• [Work to complete]
In the entries that follow, the line with "remark: this method missed its lab check; no" opens the range and the line with "-51.5 kJ mol⁻¹" closes it; repeat that range exactly, both lines included.

[Source records]
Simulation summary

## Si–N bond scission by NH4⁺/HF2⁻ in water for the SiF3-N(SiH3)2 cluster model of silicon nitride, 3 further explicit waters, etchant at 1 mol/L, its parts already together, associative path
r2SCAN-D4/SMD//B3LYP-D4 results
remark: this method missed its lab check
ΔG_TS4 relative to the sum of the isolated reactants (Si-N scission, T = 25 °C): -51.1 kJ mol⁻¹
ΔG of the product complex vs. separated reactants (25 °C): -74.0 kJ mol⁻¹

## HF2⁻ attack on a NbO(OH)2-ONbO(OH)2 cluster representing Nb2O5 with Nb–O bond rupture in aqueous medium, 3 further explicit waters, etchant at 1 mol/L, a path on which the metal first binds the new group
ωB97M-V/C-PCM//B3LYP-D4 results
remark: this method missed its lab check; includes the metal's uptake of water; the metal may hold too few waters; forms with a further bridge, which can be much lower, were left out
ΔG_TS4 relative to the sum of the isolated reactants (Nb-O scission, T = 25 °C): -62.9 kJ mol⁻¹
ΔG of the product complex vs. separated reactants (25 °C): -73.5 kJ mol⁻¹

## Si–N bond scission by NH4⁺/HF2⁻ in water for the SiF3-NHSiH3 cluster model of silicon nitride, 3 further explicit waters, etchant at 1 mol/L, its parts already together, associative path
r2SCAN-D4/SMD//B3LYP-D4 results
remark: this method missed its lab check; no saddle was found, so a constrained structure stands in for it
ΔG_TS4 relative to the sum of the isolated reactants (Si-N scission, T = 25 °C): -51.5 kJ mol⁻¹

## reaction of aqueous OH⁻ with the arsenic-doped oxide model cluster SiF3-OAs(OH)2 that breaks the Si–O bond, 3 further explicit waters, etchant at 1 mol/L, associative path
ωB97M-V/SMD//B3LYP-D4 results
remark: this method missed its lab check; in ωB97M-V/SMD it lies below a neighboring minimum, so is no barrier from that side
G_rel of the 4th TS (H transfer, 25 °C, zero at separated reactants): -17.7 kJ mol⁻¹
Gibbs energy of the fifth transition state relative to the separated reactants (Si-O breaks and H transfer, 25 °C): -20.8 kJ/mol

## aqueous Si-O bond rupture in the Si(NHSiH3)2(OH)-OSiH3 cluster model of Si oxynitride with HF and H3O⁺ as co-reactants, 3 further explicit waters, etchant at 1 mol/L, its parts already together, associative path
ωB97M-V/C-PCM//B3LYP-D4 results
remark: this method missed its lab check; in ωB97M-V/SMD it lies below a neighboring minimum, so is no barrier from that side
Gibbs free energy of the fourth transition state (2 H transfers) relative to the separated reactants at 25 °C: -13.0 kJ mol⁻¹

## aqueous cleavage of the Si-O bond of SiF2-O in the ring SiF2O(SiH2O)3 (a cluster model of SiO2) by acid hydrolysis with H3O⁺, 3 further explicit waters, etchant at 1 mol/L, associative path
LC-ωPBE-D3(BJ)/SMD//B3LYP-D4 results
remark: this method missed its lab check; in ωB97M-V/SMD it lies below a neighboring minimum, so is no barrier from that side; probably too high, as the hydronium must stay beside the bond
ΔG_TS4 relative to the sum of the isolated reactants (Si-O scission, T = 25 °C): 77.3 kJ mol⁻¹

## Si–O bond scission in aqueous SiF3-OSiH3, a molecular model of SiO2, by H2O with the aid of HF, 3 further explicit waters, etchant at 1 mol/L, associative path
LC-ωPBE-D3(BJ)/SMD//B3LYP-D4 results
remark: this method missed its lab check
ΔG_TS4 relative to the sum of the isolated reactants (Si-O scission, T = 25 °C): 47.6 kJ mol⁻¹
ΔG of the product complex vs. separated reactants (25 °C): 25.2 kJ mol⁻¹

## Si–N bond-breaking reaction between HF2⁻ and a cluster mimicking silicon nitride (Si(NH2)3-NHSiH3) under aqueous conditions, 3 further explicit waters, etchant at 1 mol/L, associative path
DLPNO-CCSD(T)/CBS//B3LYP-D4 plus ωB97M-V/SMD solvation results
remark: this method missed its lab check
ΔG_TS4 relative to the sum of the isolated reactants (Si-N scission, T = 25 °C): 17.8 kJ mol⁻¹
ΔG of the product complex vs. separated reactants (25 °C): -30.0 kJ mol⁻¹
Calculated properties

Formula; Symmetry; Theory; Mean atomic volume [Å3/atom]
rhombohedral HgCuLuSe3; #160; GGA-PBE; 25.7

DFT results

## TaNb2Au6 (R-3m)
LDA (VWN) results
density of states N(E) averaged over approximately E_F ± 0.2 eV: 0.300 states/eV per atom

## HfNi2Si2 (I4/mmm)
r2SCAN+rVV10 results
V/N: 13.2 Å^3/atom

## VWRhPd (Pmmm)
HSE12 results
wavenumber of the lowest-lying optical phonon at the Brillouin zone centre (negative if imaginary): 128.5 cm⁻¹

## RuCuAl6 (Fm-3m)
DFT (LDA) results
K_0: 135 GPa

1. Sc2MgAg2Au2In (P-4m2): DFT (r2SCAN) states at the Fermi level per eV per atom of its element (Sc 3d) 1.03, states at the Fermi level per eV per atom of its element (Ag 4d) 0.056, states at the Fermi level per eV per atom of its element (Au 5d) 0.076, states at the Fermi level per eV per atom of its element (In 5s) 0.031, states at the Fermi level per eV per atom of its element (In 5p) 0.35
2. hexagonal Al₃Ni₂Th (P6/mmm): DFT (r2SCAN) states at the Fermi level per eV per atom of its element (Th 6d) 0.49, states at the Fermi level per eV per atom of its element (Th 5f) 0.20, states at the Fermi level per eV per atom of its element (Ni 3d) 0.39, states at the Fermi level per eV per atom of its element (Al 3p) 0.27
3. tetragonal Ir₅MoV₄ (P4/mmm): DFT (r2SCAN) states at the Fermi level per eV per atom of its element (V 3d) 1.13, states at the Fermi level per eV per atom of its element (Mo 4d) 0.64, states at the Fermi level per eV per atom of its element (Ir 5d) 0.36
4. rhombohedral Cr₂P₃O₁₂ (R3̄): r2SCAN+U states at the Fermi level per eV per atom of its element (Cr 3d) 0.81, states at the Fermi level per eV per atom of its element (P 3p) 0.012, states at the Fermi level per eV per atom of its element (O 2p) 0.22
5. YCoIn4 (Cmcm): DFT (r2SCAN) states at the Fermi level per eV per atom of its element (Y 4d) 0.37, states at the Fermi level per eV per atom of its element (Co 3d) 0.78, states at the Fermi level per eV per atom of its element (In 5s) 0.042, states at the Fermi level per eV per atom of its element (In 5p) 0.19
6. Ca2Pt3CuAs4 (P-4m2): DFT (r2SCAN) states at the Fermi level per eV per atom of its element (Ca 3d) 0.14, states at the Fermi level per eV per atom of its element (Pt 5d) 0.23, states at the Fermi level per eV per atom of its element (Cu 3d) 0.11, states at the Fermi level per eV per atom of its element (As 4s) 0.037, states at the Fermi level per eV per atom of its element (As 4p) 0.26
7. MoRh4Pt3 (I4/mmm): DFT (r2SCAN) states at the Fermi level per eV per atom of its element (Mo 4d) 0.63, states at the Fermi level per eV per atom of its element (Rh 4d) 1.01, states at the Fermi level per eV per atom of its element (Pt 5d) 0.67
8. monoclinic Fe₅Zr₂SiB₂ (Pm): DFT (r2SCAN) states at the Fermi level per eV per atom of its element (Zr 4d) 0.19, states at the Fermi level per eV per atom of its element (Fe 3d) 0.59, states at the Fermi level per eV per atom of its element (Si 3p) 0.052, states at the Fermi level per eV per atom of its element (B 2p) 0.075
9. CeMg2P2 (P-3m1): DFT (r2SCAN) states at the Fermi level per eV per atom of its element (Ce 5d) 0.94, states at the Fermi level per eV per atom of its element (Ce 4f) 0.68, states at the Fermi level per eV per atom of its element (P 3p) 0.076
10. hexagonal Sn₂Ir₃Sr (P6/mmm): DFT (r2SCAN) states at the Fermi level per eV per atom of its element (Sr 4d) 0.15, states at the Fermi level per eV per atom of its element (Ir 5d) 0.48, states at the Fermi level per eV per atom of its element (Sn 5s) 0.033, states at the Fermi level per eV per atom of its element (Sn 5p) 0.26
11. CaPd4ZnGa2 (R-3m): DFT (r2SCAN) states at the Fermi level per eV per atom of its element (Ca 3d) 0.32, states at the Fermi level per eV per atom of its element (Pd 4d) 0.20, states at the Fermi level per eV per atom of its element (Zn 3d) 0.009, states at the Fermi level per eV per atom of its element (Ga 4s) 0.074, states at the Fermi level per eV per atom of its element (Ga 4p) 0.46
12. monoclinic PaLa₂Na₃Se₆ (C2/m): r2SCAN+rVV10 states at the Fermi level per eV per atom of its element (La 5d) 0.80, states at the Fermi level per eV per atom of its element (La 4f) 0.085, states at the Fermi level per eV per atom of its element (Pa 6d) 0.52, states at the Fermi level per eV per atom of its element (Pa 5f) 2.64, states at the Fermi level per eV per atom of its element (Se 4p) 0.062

• [Result]
remark: this method missed its lab check; no saddle was found, so a constrained structure stands in for it
ΔG_TS4 relative to the sum of the isolated reactants (Si-N scission, T = 25 °C): -51.5 kJ mol⁻¹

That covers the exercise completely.